Copy out exactly the lines below that run from the one holding "Neural-network predictions for" to the one holding "A: The hydrostatic d coefficient magnitude is 0.89", keeping both of those lines and no others.

__EXTRACTED DATA__
%%

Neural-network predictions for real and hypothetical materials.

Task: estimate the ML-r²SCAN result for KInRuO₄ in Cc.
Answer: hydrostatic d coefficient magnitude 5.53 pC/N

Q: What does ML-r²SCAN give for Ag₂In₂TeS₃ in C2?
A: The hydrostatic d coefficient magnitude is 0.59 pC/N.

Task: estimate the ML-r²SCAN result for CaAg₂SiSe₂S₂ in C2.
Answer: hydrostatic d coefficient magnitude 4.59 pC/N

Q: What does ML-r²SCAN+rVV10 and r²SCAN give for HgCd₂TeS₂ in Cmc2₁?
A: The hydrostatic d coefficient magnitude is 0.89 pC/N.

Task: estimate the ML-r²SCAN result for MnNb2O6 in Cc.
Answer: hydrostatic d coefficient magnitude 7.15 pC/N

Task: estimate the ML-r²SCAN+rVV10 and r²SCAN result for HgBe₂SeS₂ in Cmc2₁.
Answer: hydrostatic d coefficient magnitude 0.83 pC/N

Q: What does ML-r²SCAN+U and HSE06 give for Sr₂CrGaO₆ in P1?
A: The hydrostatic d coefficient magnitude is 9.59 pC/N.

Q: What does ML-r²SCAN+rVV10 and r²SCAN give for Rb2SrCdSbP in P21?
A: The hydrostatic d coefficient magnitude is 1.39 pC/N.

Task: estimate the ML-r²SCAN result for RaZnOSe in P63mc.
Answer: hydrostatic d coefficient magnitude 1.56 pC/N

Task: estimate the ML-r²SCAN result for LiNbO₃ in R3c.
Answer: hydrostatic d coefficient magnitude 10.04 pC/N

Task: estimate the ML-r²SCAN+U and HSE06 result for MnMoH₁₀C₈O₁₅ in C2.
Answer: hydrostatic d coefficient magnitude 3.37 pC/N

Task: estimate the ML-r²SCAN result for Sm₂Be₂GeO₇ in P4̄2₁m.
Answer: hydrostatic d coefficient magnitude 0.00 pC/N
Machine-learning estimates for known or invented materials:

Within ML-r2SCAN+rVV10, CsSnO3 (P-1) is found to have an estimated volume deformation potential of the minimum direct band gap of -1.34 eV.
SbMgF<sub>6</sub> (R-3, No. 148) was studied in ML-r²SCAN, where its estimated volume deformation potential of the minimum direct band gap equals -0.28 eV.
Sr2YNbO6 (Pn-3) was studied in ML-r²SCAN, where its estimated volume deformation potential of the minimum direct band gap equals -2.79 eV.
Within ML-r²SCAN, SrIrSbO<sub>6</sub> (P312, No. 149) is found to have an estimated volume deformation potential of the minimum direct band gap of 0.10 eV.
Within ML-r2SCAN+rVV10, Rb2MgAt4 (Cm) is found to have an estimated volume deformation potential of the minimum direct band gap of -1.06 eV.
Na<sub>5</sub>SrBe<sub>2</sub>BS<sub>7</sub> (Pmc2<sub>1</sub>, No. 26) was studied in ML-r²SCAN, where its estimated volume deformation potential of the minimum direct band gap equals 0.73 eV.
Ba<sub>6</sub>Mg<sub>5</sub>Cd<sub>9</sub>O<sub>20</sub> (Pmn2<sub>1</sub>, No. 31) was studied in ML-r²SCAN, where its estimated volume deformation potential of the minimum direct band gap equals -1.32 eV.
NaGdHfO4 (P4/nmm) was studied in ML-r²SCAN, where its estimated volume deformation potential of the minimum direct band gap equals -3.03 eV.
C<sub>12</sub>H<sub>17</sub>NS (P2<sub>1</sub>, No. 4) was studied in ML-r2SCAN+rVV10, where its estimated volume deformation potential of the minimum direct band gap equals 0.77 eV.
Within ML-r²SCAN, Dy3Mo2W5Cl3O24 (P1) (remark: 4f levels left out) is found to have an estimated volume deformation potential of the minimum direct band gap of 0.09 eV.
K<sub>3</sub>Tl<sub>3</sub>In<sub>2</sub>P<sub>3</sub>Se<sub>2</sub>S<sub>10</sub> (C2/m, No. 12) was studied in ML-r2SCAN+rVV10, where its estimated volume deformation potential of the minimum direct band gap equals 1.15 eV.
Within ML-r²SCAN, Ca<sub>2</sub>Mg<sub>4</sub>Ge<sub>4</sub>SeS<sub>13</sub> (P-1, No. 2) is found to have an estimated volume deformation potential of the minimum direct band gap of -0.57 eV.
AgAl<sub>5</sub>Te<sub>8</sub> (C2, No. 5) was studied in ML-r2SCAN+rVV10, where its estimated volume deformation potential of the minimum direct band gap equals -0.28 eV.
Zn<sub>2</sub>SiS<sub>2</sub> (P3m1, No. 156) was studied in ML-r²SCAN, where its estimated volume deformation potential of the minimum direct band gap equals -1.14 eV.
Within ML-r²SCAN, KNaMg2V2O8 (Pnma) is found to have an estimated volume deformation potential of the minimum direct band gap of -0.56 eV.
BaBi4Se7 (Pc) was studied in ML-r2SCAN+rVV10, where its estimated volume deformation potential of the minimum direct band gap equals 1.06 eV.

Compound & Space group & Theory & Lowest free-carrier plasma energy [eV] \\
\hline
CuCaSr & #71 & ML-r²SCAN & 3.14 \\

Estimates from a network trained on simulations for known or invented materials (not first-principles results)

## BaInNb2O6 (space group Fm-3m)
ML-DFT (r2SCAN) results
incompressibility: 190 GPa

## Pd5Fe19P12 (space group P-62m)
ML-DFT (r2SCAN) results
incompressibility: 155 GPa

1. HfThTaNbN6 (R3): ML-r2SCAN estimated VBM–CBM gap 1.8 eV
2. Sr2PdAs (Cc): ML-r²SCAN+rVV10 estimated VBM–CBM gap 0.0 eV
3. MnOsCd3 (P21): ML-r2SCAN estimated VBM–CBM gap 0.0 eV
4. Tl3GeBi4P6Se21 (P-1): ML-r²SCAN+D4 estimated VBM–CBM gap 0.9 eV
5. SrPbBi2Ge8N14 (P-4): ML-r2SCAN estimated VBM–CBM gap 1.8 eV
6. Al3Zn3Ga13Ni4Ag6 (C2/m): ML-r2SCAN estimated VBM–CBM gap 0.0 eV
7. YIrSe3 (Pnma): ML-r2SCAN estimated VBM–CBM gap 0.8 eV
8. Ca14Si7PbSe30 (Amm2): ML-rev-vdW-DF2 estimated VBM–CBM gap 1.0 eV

%%
%%

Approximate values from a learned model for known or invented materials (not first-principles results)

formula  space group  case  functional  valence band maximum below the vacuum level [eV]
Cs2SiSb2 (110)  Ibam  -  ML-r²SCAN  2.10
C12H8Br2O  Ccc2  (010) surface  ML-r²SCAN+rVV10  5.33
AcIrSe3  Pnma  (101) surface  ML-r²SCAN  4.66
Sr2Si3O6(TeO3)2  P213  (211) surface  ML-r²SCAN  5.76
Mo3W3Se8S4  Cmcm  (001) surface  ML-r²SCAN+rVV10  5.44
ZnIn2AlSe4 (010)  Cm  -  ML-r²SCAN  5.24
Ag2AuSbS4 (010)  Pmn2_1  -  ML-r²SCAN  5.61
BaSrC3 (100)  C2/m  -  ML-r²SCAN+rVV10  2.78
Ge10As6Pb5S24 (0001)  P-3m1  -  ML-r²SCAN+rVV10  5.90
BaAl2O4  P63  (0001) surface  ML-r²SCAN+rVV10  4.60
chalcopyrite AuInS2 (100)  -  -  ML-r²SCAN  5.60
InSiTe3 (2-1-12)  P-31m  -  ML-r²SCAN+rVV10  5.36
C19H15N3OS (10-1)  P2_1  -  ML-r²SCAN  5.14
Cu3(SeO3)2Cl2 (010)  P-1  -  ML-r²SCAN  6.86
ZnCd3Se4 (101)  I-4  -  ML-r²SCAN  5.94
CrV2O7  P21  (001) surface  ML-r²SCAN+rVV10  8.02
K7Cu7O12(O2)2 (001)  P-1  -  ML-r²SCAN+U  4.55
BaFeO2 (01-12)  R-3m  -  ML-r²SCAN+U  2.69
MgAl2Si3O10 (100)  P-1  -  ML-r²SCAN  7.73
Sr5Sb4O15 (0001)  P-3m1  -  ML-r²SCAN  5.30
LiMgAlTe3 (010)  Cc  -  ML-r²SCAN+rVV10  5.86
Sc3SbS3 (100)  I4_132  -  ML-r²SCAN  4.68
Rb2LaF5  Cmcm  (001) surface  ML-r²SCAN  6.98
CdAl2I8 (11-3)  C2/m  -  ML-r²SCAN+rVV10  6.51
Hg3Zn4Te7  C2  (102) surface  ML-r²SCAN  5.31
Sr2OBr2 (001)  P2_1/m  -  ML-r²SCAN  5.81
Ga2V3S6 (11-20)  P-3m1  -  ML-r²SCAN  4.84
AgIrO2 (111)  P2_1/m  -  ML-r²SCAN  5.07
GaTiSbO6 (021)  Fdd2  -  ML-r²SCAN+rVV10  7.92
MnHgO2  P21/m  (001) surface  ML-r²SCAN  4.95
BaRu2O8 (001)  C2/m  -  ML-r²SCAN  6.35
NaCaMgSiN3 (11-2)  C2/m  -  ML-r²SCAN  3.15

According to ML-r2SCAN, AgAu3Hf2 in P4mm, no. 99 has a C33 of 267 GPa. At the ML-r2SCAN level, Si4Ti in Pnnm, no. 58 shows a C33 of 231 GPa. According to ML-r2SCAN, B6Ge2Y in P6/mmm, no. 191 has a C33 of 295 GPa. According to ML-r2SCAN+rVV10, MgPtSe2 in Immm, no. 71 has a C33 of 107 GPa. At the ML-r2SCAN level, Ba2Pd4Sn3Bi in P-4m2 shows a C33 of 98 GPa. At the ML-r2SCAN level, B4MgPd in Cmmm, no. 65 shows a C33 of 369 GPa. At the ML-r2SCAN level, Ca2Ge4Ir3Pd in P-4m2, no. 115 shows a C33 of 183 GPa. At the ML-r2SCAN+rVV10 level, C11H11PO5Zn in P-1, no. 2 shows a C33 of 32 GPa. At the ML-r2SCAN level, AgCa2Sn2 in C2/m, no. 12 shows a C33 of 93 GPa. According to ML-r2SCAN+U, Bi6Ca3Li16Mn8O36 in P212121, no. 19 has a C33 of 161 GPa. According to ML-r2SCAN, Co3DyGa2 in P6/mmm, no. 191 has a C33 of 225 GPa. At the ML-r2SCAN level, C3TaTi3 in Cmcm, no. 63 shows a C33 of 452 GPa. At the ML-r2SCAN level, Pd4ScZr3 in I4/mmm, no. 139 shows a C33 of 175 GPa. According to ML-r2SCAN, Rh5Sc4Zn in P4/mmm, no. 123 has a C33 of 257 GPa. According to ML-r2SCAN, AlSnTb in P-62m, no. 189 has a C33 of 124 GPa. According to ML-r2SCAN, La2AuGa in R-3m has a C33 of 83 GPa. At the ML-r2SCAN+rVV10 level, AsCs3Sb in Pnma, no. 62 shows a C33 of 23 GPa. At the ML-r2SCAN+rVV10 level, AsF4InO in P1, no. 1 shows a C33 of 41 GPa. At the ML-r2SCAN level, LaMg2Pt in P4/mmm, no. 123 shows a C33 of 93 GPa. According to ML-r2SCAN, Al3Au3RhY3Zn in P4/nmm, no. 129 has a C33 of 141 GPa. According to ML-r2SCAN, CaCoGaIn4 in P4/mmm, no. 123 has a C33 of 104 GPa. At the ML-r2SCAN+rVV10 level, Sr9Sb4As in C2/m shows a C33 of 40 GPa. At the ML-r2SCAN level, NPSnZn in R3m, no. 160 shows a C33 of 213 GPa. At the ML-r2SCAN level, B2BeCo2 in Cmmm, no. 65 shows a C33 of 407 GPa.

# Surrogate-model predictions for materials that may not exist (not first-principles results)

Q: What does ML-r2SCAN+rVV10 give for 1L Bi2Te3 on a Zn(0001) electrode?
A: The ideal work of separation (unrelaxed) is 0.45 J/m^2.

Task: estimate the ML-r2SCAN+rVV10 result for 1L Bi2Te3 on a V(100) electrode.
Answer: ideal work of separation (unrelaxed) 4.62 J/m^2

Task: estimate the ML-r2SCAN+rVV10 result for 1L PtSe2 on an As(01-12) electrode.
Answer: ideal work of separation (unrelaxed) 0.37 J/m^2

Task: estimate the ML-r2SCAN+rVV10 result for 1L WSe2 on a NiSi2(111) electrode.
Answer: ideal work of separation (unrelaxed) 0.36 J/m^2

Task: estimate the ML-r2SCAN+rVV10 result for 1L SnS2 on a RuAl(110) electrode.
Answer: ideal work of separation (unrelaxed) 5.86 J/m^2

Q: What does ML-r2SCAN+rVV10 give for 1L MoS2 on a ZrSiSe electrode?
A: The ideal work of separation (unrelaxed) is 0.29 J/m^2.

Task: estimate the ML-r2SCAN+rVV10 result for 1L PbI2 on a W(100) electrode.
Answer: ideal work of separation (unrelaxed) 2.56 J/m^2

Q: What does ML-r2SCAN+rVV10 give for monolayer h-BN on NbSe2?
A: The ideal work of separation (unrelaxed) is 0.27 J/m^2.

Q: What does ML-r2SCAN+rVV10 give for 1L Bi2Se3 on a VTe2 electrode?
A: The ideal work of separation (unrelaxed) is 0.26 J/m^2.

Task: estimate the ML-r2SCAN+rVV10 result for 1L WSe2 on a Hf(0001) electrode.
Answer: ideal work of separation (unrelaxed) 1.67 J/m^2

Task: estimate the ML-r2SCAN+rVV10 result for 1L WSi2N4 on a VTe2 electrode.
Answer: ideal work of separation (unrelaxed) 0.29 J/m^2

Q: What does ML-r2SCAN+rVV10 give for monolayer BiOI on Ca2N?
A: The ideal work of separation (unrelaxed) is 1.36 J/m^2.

%%
%%

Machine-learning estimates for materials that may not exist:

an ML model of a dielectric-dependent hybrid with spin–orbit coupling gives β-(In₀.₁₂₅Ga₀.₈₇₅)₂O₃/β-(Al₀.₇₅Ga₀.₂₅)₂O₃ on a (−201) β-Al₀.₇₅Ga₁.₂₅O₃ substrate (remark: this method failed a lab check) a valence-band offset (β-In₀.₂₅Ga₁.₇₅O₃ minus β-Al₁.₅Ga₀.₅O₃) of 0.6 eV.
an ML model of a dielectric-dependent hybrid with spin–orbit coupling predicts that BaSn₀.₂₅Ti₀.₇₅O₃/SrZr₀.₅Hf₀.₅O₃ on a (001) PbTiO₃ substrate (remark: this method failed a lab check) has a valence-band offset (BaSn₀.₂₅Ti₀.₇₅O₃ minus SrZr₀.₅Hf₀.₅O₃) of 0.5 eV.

%%

__EXERCISE RESULT__
Neural-network predictions for real and hypothetical materials.

Task: estimate the ML-r²SCAN result for KInRuO₄ in Cc.
Answer: hydrostatic d coefficient magnitude 5.53 pC/N

Q: What does ML-r²SCAN give for Ag₂In₂TeS₃ in C2?
A: The hydrostatic d coefficient magnitude is 0.59 pC/N.

Task: estimate the ML-r²SCAN result for CaAg₂SiSe₂S₂ in C2.
Answer: hydrostatic d coefficient magnitude 4.59 pC/N

Q: What does ML-r²SCAN+rVV10 and r²SCAN give for HgCd₂TeS₂ in Cmc2₁?
A: The hydrostatic d coefficient magnitude is 0.89 pC/N.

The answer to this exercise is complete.